About this exercise: Print the data below exactly, but only the lines from the one containing "WVTa & I4mm & ML-r2SCAN meta-GGA & 37 \\" down to the one containing "Neural-network predictions for", inclusive.

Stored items
Formula; Symmetry; Case; Functional; Result
Y12Ge5S28; P1; temperature: 300; ML-r²SCAN; direction-averaged phonon thermal conductivity of the isotopically pure crystal at 300 K from the Boltzmann transport equation with r2SCAN 1.06 W/(m·K)
Sr2ZnTe3; Cc; -; ML-r2SCAN+rVV10; direction-averaged phonon thermal conductivity of the isotopically pure crystal at 300 K from the Boltzmann transport equation with r2SCAN 0.65 W/(m·K)
Bi8In7AlO24; P1; 300 K; ML-r²SCAN; lattice contribution to thermal conductivity in the isotopically pure limit 1.82 W/(m·K)
Sr2Ru3O10; P1; -; ML-r²SCAN; direction-averaged phonon thermal conductivity of the isotopically pure crystal at 300 K from the Boltzmann transport equation with r2SCAN 1.64 W/(m·K)
Ca2InAlTe5; Cmc2_1; 300 K; ML-r2SCAN+rVV10; lattice contribution to thermal conductivity in the isotopically pure limit 0.67 W/(m·K)
ScHO; Pnma; temperature: 300; ML-r²SCAN; direction-averaged phonon thermal conductivity of the isotopically pure crystal at 300 K from the Boltzmann transport equation with r2SCAN 11.9 W/(m·K)
CaMg7O8; P3m1; -; ML-r²SCAN; direction-averaged phonon thermal conductivity of the isotopically pure crystal at 300 K from the Boltzmann transport equation with r2SCAN 25.6 W/(m·K)
Cs2Ra2SbAsO6; P21; temperature: 300; ML-r²SCAN; direction-averaged phonon thermal conductivity of the isotopically pure crystal at 300 K from the Boltzmann transport equation with r2SCAN 0.47 W/(m·K)
Sr3MnTiO7; I4mm; 300 K; ML-r2SCAN+U; lattice contribution to thermal conductivity in the isotopically pure limit 6.3 W/(m·K)
Rb2ZrF6; P-62m; 300 K; ML-r²SCAN; lattice contribution to thermal conductivity in the isotopically pure limit 1.41 W/(m·K)
Al5As3Te3; Cm; temperature: 300; ML-r²SCAN; direction-averaged phonon thermal conductivity of the isotopically pure crystal at 300 K from the Boltzmann transport equation with r2SCAN 11.6 W/(m·K)
NbIF4; C2/m; 300 K; ML-r²SCAN; lattice contribution to thermal conductivity in the isotopically pure limit 1.45 W/(m·K)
| Crystal | Symmetry | Theory | Index of refraction at 589 nm |
|---|---|---|---|
| C₁₆H₁₃N₃O₅ | P2₁, #4 | ML-r2SCAN+rVV10 shifted to the HSE06 gap | 1.93 |
| gold(I,III) chloride | P1̄, #2 | ML-r2SCAN+rVV10 shifted to the HSE06 gap | 2.68 |
| Pb₂₆H₃₀Cl₁₂O₈ | P1̄, #2 | ML-r2SCAN+rVV10 shifted to the HSE06 gap | 2.39 |
| AgSmBaTe₃ | P2₁/m, #11 | ML-r2SCAN+rVV10 shifted to the HSE06 gap | 3.17 |
| BiOS | Cmce | ML-r2SCAN shifted to the HSE06 gap | 3.29 |
| C₁₀H₁₇N₃PbS₂ | P1̄, #2 | ML-r2SCAN+rVV10 shifted to the HSE06 gap | 2.06 |
| CaBa₂Sb₂ | Ibam, #72 | ML-r2SCAN+rVV10 shifted to the HSE06 gap | 3.60 |
| Al₇₂O₇₁N₂₄Se | Cm, #8 | ML-r2SCAN shifted to the HSE06 gap | 1.82 |
| Na3PaO4 | Fmmm | ML-r2SCAN shifted to the HSE06 gap+SOC | 1.79 |
| Cs10U3Co2Te20Pb5 | P-1 | ML-r2SCAN+rVV10 shifted to the HSE06 gap | 2.98 |
| PbAg₂F₄ | Pbam, #55 | ML-r2SCAN shifted to the HSE06 gap | 1.88 |
| Sr₇H₅Cl₂O₂Tc | P2₁/m, #11 | ML-r2SCAN+rVV10 shifted to the HSE06 gap | 2.43 |
| Ca2TiO4 | P4322 | ML-r2SCAN shifted to the HSE06 gap | 1.99 |
| Bi₄CaSe₇ | Cm, #8 | ML-r2SCAN+rVV10 shifted to the HSE06 gap | 4.73 |
| K2SnUSe4 | P2/m | ML-r2SCAN+rVV10 shifted to the HSE06 gap | 2.81 |
| TmNa₃Sb₂Se₆ | C2/m, #12 | ML-r2SCAN+rVV10 shifted to the HSE06 gap | 3.75 |
| C₂₄H₂₄CuN₆O₁₄S₂ | P1̄, #2 | ML-r2SCAN+rVV10 shifted to the HSE06 gap | 1.81 |
| CdCs₆Cl₈ | Fm3̄m, #225 | ML-r2SCAN+rVV10 shifted to the HSE06 gap | 1.60 |
| Bi₄Te₅Se | Cm, #8 | ML-r2SCAN+rVV10 shifted to the HSE06 gap | 6.12 |
| CsSi₂O₅H | Pna2₁, #33 | ML-r2SCAN shifted to the HSE06 gap | 1.54 |
| Ba₂AuAl₂Si₃O₁₃H | P2₁/m, #11 | ML-r2SCAN+U shifted to the HSE06 gap | 1.77 |
| Cs₃CoC₆N₆ | P2₁/c, #14 | ML-r2SCAN shifted to the HSE06 gap | 1.61 |
| KPbScCl6 | P-31c | ML-r2SCAN shifted to the HSE06 gap+SOC | 1.83 |
| K4FeI6F | F-43m | ML-r2SCAN+U+rVV10 shifted to the HSE06 gap | 2.08 |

Estimates, from a fitted model

# ML-estimated volume per atom [Å^3]; ML-estimated shear modulus [GPa]
MgH3Ru2, 8.8 67
Tb2Zn5In, 19.5 43.9
monoclinic CaBaH2As2O8 (P21/c), 13.1 31.7
CF4H6IN3, 11.9 5.3
K3ReGe4N4O2, 16.8 39.1
PbAl2O2V8Na4, 15.6 48.2
NaTi3H3N3ClO3, 12.5 28.1
Ba3MgAlSe4Cl3, 28 18.8
Ti7Ag2Ga2C2O12, 11.4 69
KLiZnO2, 12.9 36.9
monoclinic RbLaH2S2O9 (P21/c), 13.4 19.6
Cs3CoNi6Br2Cl15, 25 10.1
CoH6S2O8, 9.7 18.0
CuS3I, 25 11.7
triclinic Ba9H10NO (P-1), 22 13.9
C13H12Cl2N2OSr, 11.7 5.4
# Machine-learning estimates (not calculations)

compound & symmetry & functional & opaque-surface solar absorptance α_sol [%] \\
\hline
Zr4SnAsTe2 & #3 & ML-r2SCAN meta-GGA & 51 \\
La2IrPtZn & #129 & ML-r2SCAN meta-GGA & 45 \\
Ca2PdNi3B4 & P-4m2 & ML-r2SCAN meta-GGA & 40 \\
Rb2Cd3In & Pmma & ML-r2SCAN meta-GGA & 42 \\
PdIrZnSi & R3m & ML-r2SCAN meta-GGA & 38 \\
PtCo3Mg2 & #123 & ML-r2SCAN meta-GGA & 36 \\
Sc6Os2Rh & #71 & ML-r2SCAN meta-GGA & 43 \\
La2Ir4Au2Ge & I4/mmm & ML-r2SCAN meta-GGA & 43 \\
Sr3EuAl6Ag4 & P3m1 & ML-r2SCAN meta-GGA & 40 \\
La3In2Zn7 & #166 & ML-r2SCAN meta-GGA & 34 \\
TePt3SeS2 & #5 & ML-r2SCAN meta-GGA & 52 \\
YCaAgSb2 & Cmc21 & ML-r2SCAN+rVV10 & 57 \\
MgZrGaNiGe3 & Cmcm & ML-r2SCAN meta-GGA & 40 \\
U2TiFe3GeAs & #115 & ML-r2SCAN meta-GGA & 44 \\
Pd8MnGe2 & Immm & ML-r2SCAN meta-GGA & 38 \\
Sc3Rh4Sn4 & #71 & ML-r2SCAN meta-GGA & 45 \\
Fe2AgIr2 & #12 & ML-r2SCAN meta-GGA & 35 \\
Mg2Al3Pd4W & #12 & ML-r2SCAN meta-GGA & 38 \\
Pd4Cu3Ge & #166 & ML-r2SCAN meta-GGA & 35 \\
Sc2SrCaPt & P4/mmm & ML-r2SCAN meta-GGA & 45 \\
Tm3In4Si2 & #12 & ML-r2SCAN meta-GGA & 40 \\
CaGaSn & #187 & ML-r2SCAN meta-GGA & 50 \\
Ca2Rh4AlSn3 & #174 & ML-r2SCAN meta-GGA & 37 \\
Zr4SnGeC2 & #187 & ML-r2SCAN meta-GGA & 46 \\
Sc3NiN & Cmcm & ML-r2SCAN meta-GGA & 50 \\
Hf2BN & #63 & ML-r2SCAN meta-GGA & 46 \\
La3Mg2Bi6 & #12 & ML-r2SCAN+rVV10 & 52 \\
La4Ni2Ag5 & #10 & ML-r2SCAN meta-GGA & 40 \\
LaPd3Sc9 & P-6 & ML-r2SCAN meta-GGA & 44 \\
Au6HfAl & #123 & ML-r2SCAN meta-GGA & 37 \\
AlZr2Ge4Si2 & #65 & ML-r2SCAN meta-GGA & 40 \\
WVTa & I4mm & ML-r2SCAN meta-GGA & 37 \\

Estimates, from a fitted model

Columns: ML-estimated lattice parameter c [nm]; ML-estimated Debye temperature [kelvins]
Cu1 P2 Yb1 (#129): 0.970 295
C6 In4 Ti3 (#160): 2.381 441
Li2 Pb1 S4 Si1 (#121): 0.833 267
In1 Lu1 Nb1 (#189): 0.601 243
Ba1 Fe1 Si1 (#129): 0.917 210
Al2 Ba1 Co2 O7 (#155): 1.662 420
B6 C6 K2 Pt1 (#162): 0.676 515
Ag2AlF6 (P42/mnm): 0.774 272
As1 K1 Sr1 (#129): 0.789 217
C2 Sc1 (#139): 0.4772 523
MnBi0.58Sb1.42Te4 (R-3m): 4.388 165
Al1 Cs3 O1 (#194): 0.959 109
Ge3 Li2 O9 Sn1 (#165): 1.090 489
As7 Ce2 Ir9 Ni3 (#174): 0.4031 260
Be1 Cu2 Mn1 Te4 (#82): 0.968 207
Cs1.02K0.98SnCu3F12 (#148): 1.376 266
Gd0.9Ce0.1AgSe2 (#109): 0.841 196
Co3 Ge1 In1 S1 Se1 (#166): 1.350 338
Fe10 Mn2 Sm1 (#139): 0.608 377
KCuBrO (P4/nmm): 1.053 202
In1 Ni1 S7 Y3 (#173): 0.661 304
F2 Mo1 S2 (#166): 1.107 217
RbB9H5OI5 (P4/nmm): 1.042 166
Hg1 K2 S4 Sn1 (#121): 0.696 185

Neural-network predictions for possibly hypothetical materials (not simulated directly):

We ran ML-r2SCAN+rVV10 on the rhenium diboride (10−10)/vanadium(110) interface (remark: this method failed a lab check) and found that its work of separation is 6.0 J/m². When the interface of β-In<sub>0.5</sub>Al<sub>0.5</sub>GaO<sub>3</sub> with β-Al<sub>1.5</sub>In<sub>0.25</sub>Ga<sub>0.25</sub>O<sub>3</sub>, pseudomorphic on β-Al<sub>0.75</sub>Ga<sub>1.25</sub>O<sub>3</sub>(001) is calculated with an ML model of a dielectric-dependent hybrid+SOC (remark: this method failed a lab check), the hole barrier from the first layer into the second is 0.6 eV. When Ca<sub>3</sub>YIn<sub>4</sub>Sb<sub>4</sub>Au<sub>4</sub> (space group No. 63) is calculated with ML-r2SCAN+rVV10, the bulk modulus is 67 GPa. We ran ML-r2SCAN+rVV10 with HSE06 band edges on the lithium oxide (111)/CuZn(110) interface and found that its electron barrier is 5.2 eV.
A fitted model's guesses for possibly hypothetical materials (not first-principles results):

With ML-DFT-r2SCAN, we obtain for InAl2N3 (space group Cc, no. 9) a static permittivity of 9.3.

Calculations on GeSeS (space group I-42d) with ML-r2SCAN and r2SCAN+rVV10 yield a static permittivity of 8.2.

Compound	Space group	System	Method	Remark	Transition level above valence band (+1/0) [eV]
Cd₃S₂Se	Fdd2	F atom occupying a S lattice site	ML-hybrid DFT (HSE06)	further charges may be stable	1.9
Cd₂HgSeTe₂	Cmc2₁	In atom occupying a Cd lattice site	ML-r2SCAN+rVV10 with HSE06 band edges	further charges may be stable	1.0
C₃H₆N₈	P-1	N-on-H antisite defect	ML-r2SCAN with HSE06 band edges	further charges may be stable	0.8
BaO₁₂RaSb₄	R-3m	N atom occupying an O lattice site	ML-r2SCAN with HSE06 band edges	further charges may be stable	0.8
Zn2GeSiAs4	I-4	Si on Zn's site	ML-hybrid DFT (HSE06)	further charges may be stable	1.2
Cu₂FeO₄Sc	P-3m1	interstitial H atom	ML-hybrid DFT (HSE06)	further charges may be stable	1.0
CaMoO₄	I4₁/a	interstitial H atom	ML-hybrid DFT (HSE06)	further charges may be stable	3.7
FeP₄	P2₁/c	C atom occupying a P lattice site	ML-hybrid DFT (HSE06)	further charges may be stable	0.4
Fe₂S₄Si	P-42m	Sn atom occupying a Fe lattice site	ML-r2SCAN+rVV10 with HSE06 band edges	further charges may be stable	1.4
Zn3O2S	P21	Zn vacancy	ML-hybrid DFT (HSE06)	further charges may be stable	0.5
AgInSeTe	Cc	Cd atom occupying an Ag lattice site	ML-hybrid DFT (HSE06)	further charges may be stable	0.9
B₂C₂Ca	I4/mcm	Ga atom occupying a B lattice site	ML-r2SCAN with HSE06 band edges	further charges may be stable	0.3
CaSe₃	P-42₁m	Sb atom occupying a Se lattice site	ML-r2SCAN+rVV10 with HSE06 band edges	further charges may be stable	0.6
Cd₃Te₄Zn	P-43m	Ce atom occupying a Cd lattice site	ML-r2SCAN+rVV10 with HSE06 band edges	further charges may be stable	1.7
O₂Sr	Pnma	interstitial Sr	ML-r2SCAN with HSE06 band edges	further charges may be stable	2.9
S₇SbY₃Zn	P6₃	Zr atom occupying an Y lattice site	ML-DD-RSH-CAM	further charges may be stable	1.8
CaCuO₁₆S₄Zn₂	P-1	O vacancy	ML-DD-RSH-CAM	further charges may be stable	3.1
hafnon (HfO₄Si)	-	P atom occupying a Si lattice site	ML-PBE0	further charges may be stable	6.7
Li2MgGeS4	Pc	Al on Mg's site	ML-hybrid DFT (HSE06)	further charges may be stable	3.2
LaBiCu2O2Se2	P4mm	Pd on Cu's site	ML-hybrid DFT (HSE06)	further charges may be stable	0.5
RuSbTa	F-43m	interstitial H atom	ML-DD-RSH-CAM	further charges may be stable	1.2
MgO₂Ra	Pnma	Mg-on-Ra antisite defect	ML-r2SCAN with HSE06 band edges	further charges may be stable	0.8
Ge₅Si₁₁	Cm	P atom occupying a Ge lattice site	ML-hybrid DFT (HSE06)	further charges may be stable	1.0
Rb₃Sb	P6₃/mmc	Sr atom occupying a Rb lattice site	ML-hybrid DFT (HSE06)	further charges may be stable	0.6
Mg₃Se₄Zn	P-43m	Al atom occupying a Mg lattice site	ML-r2SCAN+rVV10 with HSE06 band edges	further charges may be stable	3.2
CaCd₄S₅	I-4	interstitial S	ML-hybrid DFT (HSE06)	further charges may be stable	0.6
SZn	P3m1	Al atom occupying a Zn lattice site	ML-hybrid DFT (HSE06)	further charges may be stable	3.4
KS₂Y	R-3m	K vacancy	ML-r2SCAN+rVV10 with HSE06 band edges	further charges may be stable	0.3
GaMoO₆Sb	P4₂nm	Nb atom occupying a Mo lattice site	ML-hybrid DFT (HSE06)	further charges may be stable	1.1
HgBeTe2	I-42d	Al on Be's site	ML-r2SCAN+rVV10 with HSE06 band edges	further charges may be stable	1.9
MoO₄Sr	I4₁/a	interstitial Mo	ML-hybrid DFT (HSE06)	further charges may be stable	4.0
Si	Fd-3m	interstitial H atom	ML-DFT (r2SCAN)	further charges may be stable	0.7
Machine-learning estimates for real and hypothetical materials (not simulated directly)

Task: estimate the ML model of the study of adsorption in HSE06+D4 (starting from r2SCAN+rVV10's structures) result for the (001) surface of Y3Ge7 [Cmmm].
Answer: HSE06-D4 adsorption energy of CO -0.89 eV

Q: What does ML-RPBE give for the (010) surface of Cu2FeGeTe2S2 [Pmn21]?
A: The ΔE_ads(CO) at the RPBE level is -0.44 eV.

Task: estimate the ML-DFT (r2SCAN) result for a (0001) slab of Mg30Al3Cu2Sn5 [P3].
Answer: oxygen adsorption energy calculated with the r²SCAN functional -1.95 eV

Task: estimate the ML model of the study of adsorption in HSE06 (starting from r2SCAN's structures) result for the (100) surface of V2Se [Pnnm].
Answer: hydrogen adsorption energy calculated with the HSE06 hybrid functional -1.04 eV

Q: What does an ML model of the study of adsorption in HSE06+D4 (starting from r2SCAN+rVV10's structures) give for a (001) slab of Cu2MgTiS4 [I-42m]?
A: The HSE06-D4 adsorption energy of CO is -0.56 eV.

Task: estimate the ML model of the study of adsorption in HSE06+D4 (starting from r2SCAN's structures) result for the (01-1) surface of W13Se2 [P-1].
Answer: ΔE_ads of S (HSE06-D4) -2.27 eV

Task: estimate the ML-DFT (r2SCAN) result for a (11-1) slab of Co6O7 [P-1].
Answer: oxygen adsorption energy calculated with the r²SCAN functional 2.25 eV

Task: estimate the ML-RPBE result for a (110) slab of L21 ScPt2In.
Answer: ΔE_ads(OOH) at the RPBE level 2.78 eV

Predictions of a model fitted to DFT

Formula & Symmetry & Case & Method & Remark & Result \\
\hline
Sr$_5$Hf$_4$S$_{13}$ & I4/mmm & - & ML-r2SCAN and r2SCAN+rVV10 & - & static permittivity 53.3 \\
MgRuP & P$\bar{6}$2m & - & ML-DFT (r2SCAN) & - & predicted band gap 0.00 eV \\
double perovskite LiLa$_2$RuO$_6$ & - & T = 300 K & ML-DFT (r2SCAN) & - & isotopically pure lattice thermal conductivity 3.11 W/(m K) \\
LuV3O9 & P21/m & V vacancy & ML-r2SCAN with HSE06 band edges & further charges may be stable & transition level above valence band (+1/0) 1.38 eV \\
Al$_{0.75}$In$_{0.25}$As–Al$_{0.6875}$Ga$_{0.3125}$As$_{0.875}$P$_{0.125}$ heterointerface, (001) orientation, at the in-plane lattice constant of GaSb & - & - & ML-HSE06 + SOC & this method failed a lab check & electron barrier from the first layer into the second -0.15 eV \\
Nd$_3$BeCrSe$_7$ & P6$_3$ & (10$\bar{1}$0) surface, from the bulk band edges & ML-DFT (r2SCAN) & 4f levels left out & ionization potential 4.28 eV \\
a-SiO$_2$/(Cs,Sn)O$_x$/a-HfO$_2$ (Cs:Sn = 75:25 in the interlayer) & - & - & ML-DFT (r2SCAN) & a learned potential made the glass; this method failed a lab check; the HfO2 is largely crystalline & threshold shift -1.749 V \\
Y$_2$Zr$_3$Sn$_6$Sb$_2$Se$_{18}$ & Pbam & - & ML-PBEsol+U & without LO-TO splitting & top optical phonon 243 cm⁻¹ \\
amorphous Zn47In40Al13 oxide & - & - & ML-r2SCAN+rVV10 & a learned potential made the glass & Young's modulus 103 GPa \\
ZrSnO$_4$ & I4$_1$/a & (100) surface, from the bulk band edges & ML-hybrid DFT (HSE06) & - & ionization potential 8.61 eV \\
Cu$_2$ZnSiTeS$_3$ & Cm & oxygen replacing tellurium, optimal growth conditions for forming the defect & ML-r2SCAN with HSE06 band edges & further charges may be stable & formation energy with Fermi level in mid gap 1.55 eV \\
CdS–InP$_{0.6875}$As$_{0.3125}$ heterointerface, (001) orientation, at the in-plane lattice constant of In$_{0.375}$Al$_{0.625}$As & - & - & ML-HSE06 + SOC & this method failed a lab check & electron barrier from the first layer into the second 0.11 eV \\
amorphous Hf$_{15.2}$Ti$_{7.6}$La$_{7.3}$Sn$_{4.5}$O$_{65.5}$ & - & - & ML-DFT (r2SCAN) & a learned potential made the glass & static dielectric constant 20.9 \\
PtCOCl$_2$ & P4$_2$/m & - & ML-DFT (r2SCAN) & - & hole mass 2.65 m_e \\
Hf2MoIr & Fm-3m & (311) surface & an ML model of the study of adsorption in HSE06+D4 (starting from r2SCAN's structures) & - & adsorption energy of H by HSE06+D4 -1.27 eV \\
amorphous GaAsTeSe (atomic ratio Ga:As:Te:Se = 6:10:69:15) & - & - & ML-r2SCAN+D3 & a learned potential made the glass & predicted gap without tail states 0.95 eV \\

{"compound": "Sc2Au3Cu6", "space_group": "P-62m", "method": "ML-r2SCAN", "sound velocity v_T (shear mode) [km/s]": 1.70}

Solution for this task:
WVTa & I4mm & ML-r2SCAN meta-GGA & 37 \\

Estimates, from a fitted model

Columns: ML-estimated lattice parameter c [nm]; ML-estimated Debye temperature [kelvins]
Cu1 P2 Yb1 (#129): 0.970 295
C6 In4 Ti3 (#160): 2.381 441
Li2 Pb1 S4 Si1 (#121): 0.833 267
In1 Lu1 Nb1 (#189): 0.601 243
Ba1 Fe1 Si1 (#129): 0.917 210
Al2 Ba1 Co2 O7 (#155): 1.662 420
B6 C6 K2 Pt1 (#162): 0.676 515
Ag2AlF6 (P42/mnm): 0.774 272
As1 K1 Sr1 (#129): 0.789 217
C2 Sc1 (#139): 0.4772 523
MnBi0.58Sb1.42Te4 (R-3m): 4.388 165
Al1 Cs3 O1 (#194): 0.959 109
Ge3 Li2 O9 Sn1 (#165): 1.090 489
As7 Ce2 Ir9 Ni3 (#174): 0.4031 260
Be1 Cu2 Mn1 Te4 (#82): 0.968 207
Cs1.02K0.98SnCu3F12 (#148): 1.376 266
Gd0.9Ce0.1AgSe2 (#109): 0.841 196
Co3 Ge1 In1 S1 Se1 (#166): 1.350 338
Fe10 Mn2 Sm1 (#139): 0.608 377
KCuBrO (P4/nmm): 1.053 202
In1 Ni1 S7 Y3 (#173): 0.661 304
F2 Mo1 S2 (#166): 1.107 217
RbB9H5OI5 (P4/nmm): 1.042 166
Hg1 K2 S4 Sn1 (#121): 0.696 185

Neural-network predictions for possibly hypothetical materials (not simulated directly):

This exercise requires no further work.